§ Problem description
Once every line below with "rhombohedral" has been counted, state the total and nothing else.

Extracted entries START

rhombohedral ordered Sc$_{0.6}$Al$_{0.4}$N (R$\bar{3}$m, rhombohedral)
functional: CHGNet 0.3.0+D3(BJ) (machine-learned potential)
remark: without LO-TO splitting
highest phonon wavenumber at q = 0 (without LO–TO splitting): 704 cm⁻¹

monoclinic Ba$_3$Sr$_2$SnS$_6$ (C2, monoclinic)
functional: r2SCAN
remark: without LO-TO splitting
highest phonon wavenumber at q = 0 (without LO–TO splitting): 242 cm⁻¹

HfZnGa2 (P4/mmm)
functional: LDA
mean density of states in a window of roughly ±0.2 eV centred on E$_F$: 0.298 states/eV per atom
Fermi-surface average of v$_F$: 7.868 10⁵ m/s
Voigt–Reuss–Hill shear modulus: 74.92 GPa
aggregate Young's modulus Y (VRH): 187.8 GPa
C11: 216.8 GPa
C12: 76.43 GPa

rhombohedral ordered Sn$_{0.2}$Ge$_{0.1}$Si$_{0.7}$ (R3m, rhombohedral)
functional: HISS
theoretical smallest direct gap: 1.087 eV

YCu2/Ga2AsSb(001) by DFT (r2SCAN) -> interface energy -0.68 J/m²
tetragonal InGaP2(112) [zincblende (110)]/tetragonal ZnGeAs2(110) heterostructure, fit 2 by r2SCAN+rVV10 with HSE06 band edges (remark: not checked against measurements) -> valence offset (film less substrate) -0.48 eV, conduction offset (film less substrate) 0.28 eV
TiN on Ge(001) by r2SCAN with HSE06 band edges (remark: this method failed its lab check) -> electron barrier 0.79 eV, hole barrier -0.13 eV [observed: TiN on Ge: Schottky barrier for electrons 0.18 eV (n-type, sputtered, annealed at 350 C, 1 nm Ti-Ge-N interlayer), Schottky barrier for holes 0.5 eV (p-type, sputtered, annealed at 350 C, 1 nm Ti-Ge-N interlayer)]
trigonal NiTe2(0001)/trigonal MgBr2(0001) interface by r2SCAN+rVV10 (remark: this method failed a lab check: work of separation) -> work of separation 0.25 J/m²
monoclinic Pt5Se4(001)/α-CaF2(110) interface by r2SCAN+rVV10 -> shortest distance across 2.59 Å, interface dipole 0.97 eV
rhombohedral LiTaO3(11-20)/cubic CaO(100) interface by r2SCAN+rVV10 -> work of separation 1.06 J/m², shortest distance across 1.85 Å, interface dipole 1.44 eV
I4/mcm TlSe(100) on Fd-3m Ge(111) by r2SCAN+rVV10 -> work of separation 1.15 J/m², shortest distance across 2.36 Å, interface dipole 0.26 eV
NiSi(001) film on Si(001) substrate, Y on the Ni site at the interface, 0.56×10¹⁴ cm⁻² by DFT (r2SCAN) (remark: another sort of site lies lower; an idealized interface; this method failed its lab check) -> shift of the electron barrier (doped less clean) -0.11 eV
Ge/SiGe (Ge content 15.625%) heterojunction, pseudomorphic on Si0.15625Ge0.84375(001) by HSE06 with spin–orbit coupling -> electron barrier from the first layer into the second -0.620 eV, hole barrier from the first layer into the second 0.525 eV, calculated first layer's gap 0.710 eV, calculated second layer's gap 0.615 eV
pyrite-type PdSb2(100)/cubic BP(100) interface by r2SCAN+rVV10 -> shortest distance across 2.24 Å, interface dipole -0.81 eV
NiSi(101)/Si(111) contact with S dopant atoms on interfacial Si sites, 1.95×10¹⁴ cm⁻² by DFT (r2SCAN) (remark: an idealized interface; this method failed its lab check) -> electron barrier 0.24 eV, hole barrier 0.54 eV
TiPt8/β-Ga2O3(100) by r2SCAN with HSE06 band edges (remark: this method failed its lab check) -> electron barrier 0.42 eV, hole barrier 3.77 eV
orthorhombic K2Se3(110) with an orthorhombic TiGe2(111) overlayer by r2SCAN+rVV10 with HSE06 band edges (remark: this method failed a lab check: a barrier's change between two metals on one substrate) -> electron barrier 0.75 eV, hole barrier 0.73 eV
Bi in place of Ge at the interface of NiGe(101) on Ge(111), 1.79×10¹⁴ per cm² by hybrid DFT (HSE06) (remark: an idealized interface; the same calculation in r2SCAN failed its lab check) -> electron barrier 0.52 eV, hole barrier 0.23 eV
AlIr deposited on a-SiO2 by DFT (r2SCAN) (remark: a learned potential made the glass) -> effective work function 4.144 eV, work function of the parted electrode 4.287 eV, unrelaxed work of separation 1.166 J/m²
Hf(0001) coating on Zr-terminated ZrB2(0001) by r2SCAN+rVV10 -> work of separation 3.98 J/m², work of adhesion (at most twice the metal's surface energy) 3.98 J/m², contact angle 33 degrees, spacing 2.78 Å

Simulation summary

PBEsol+DMFT at 600 K predicts that Ag<sub>2</sub>BiNi<sub>2</sub>V<sub>2</sub>O<sub>8</sub>(AsO<sub>4</sub>) (space group I4<sub>1</sub>/acd) (double counting: following, kelvin: 600) has a percentage of magnetic-ion-derived states at the poorer edge of the DMFT gap E<sub>g</sub>, reported as 0 if E<sub>g</sub> is zero or set by a wide band of 0.00 %. r2SCAN+DMFT at 600 K with a fixed double counting gives BaOs<sub>2</sub>B<sub>2</sub> (space group I4/mmm) (double counting: fixed, kelvin: 600) a percentage of magnetic-ion-derived states at the poorer edge of the DMFT gap E<sub>g</sub>, reported as 0 if E<sub>g</sub> is zero or set by a wide band of 0.00 %. r2SCAN+DMFT at 600 K gives Na<sub>2</sub>PbNiO<sub>4</sub> (space group C2/c) (double counting: following, kelvin: 600) a percentage of magnetic-ion-derived states at the poorer edge of the DMFT gap E<sub>g</sub>, reported as 0 if E<sub>g</sub> is zero or set by a wide band of 1 %. r2SCAN+DMFT at 600 K predicts that cubic perovskite BaNbO3 (space group Pm-3m) (double counting: following, kelvin: 600) has a percentage of magnetic-ion-derived states at the poorer edge of the DMFT gap E<sub>g</sub>, reported as 0 if E<sub>g</sub> is zero or set by a wide band of 0.00 %. PBEsol+DMFT at 600 K gives CaV<sub>2</sub>O<sub>4</sub> (space group P2<sub>1</sub>) (double counting: following, kelvin: 600) a percentage of magnetic-ion-derived states at the poorer edge of the DMFT gap E<sub>g</sub>, reported as 0 if E<sub>g</sub> is zero or set by a wide band of 0.00 %. r2SCAN+DMFT at 600 K with a fixed double counting gives Cr<sub>5</sub>Si<sub>3</sub> (space group I4/mcm) (double counting: fixed, kelvin: 600) a percentage of magnetic-ion-derived states at the poorer edge of the DMFT gap E<sub>g</sub>, reported as 0 if E<sub>g</sub> is zero or set by a wide band of 0.00 %. r2SCAN+DMFT at 600 K predicts that BeCr<sub>2</sub>S<sub>4</sub> (space group Fd-3m) (double counting: following, kelvin: 600) has a percentage of magnetic-ion-derived states at the poorer edge of the DMFT gap E<sub>g</sub>, reported as 0 if E<sub>g</sub> is zero or set by a wide band of 63 %. PBEsol+DMFT at 600 K gives 2H-CuFeO2 (space group P63/mmc) (double counting: following, kelvin: 600) a percentage of magnetic-ion-derived states at the poorer edge of the DMFT gap E<sub>g</sub>, reported as 0 if E<sub>g</sub> is zero or set by a wide band of 8 %. r2SCAN+DMFT at 600 K gives SrCuO<sub>2</sub> (space group Cmcm) (double counting: following, kelvin: 600) a percentage of magnetic-ion-derived states at the poorer edge of the DMFT gap E<sub>g</sub>, reported as 0 if E<sub>g</sub> is zero or set by a wide band of 44 %. r2SCAN+DMFT at 600 K predicts that TbCuO<sub>3</sub> (space group Pnma) (double counting: following, kelvin: 600) (remark: 4f levels left out) has a percentage of magnetic-ion-derived states at the poorer edge of the DMFT gap E<sub>g</sub>, reported as 0 if E<sub>g</sub> is zero or set by a wide band of 0.00 %. r2SCAN+DMFT at 600 K with a fixed double counting predicts that V<sub>5</sub>WSi<sub>2</sub> (space group P-4m2) (double counting: fixed, kelvin: 600) has a percentage of magnetic-ion-derived states at the poorer edge of the DMFT gap E<sub>g</sub>, reported as 0 if E<sub>g</sub> is zero or set by a wide band of 0.00 %.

Extracted entries END

§ Reply
3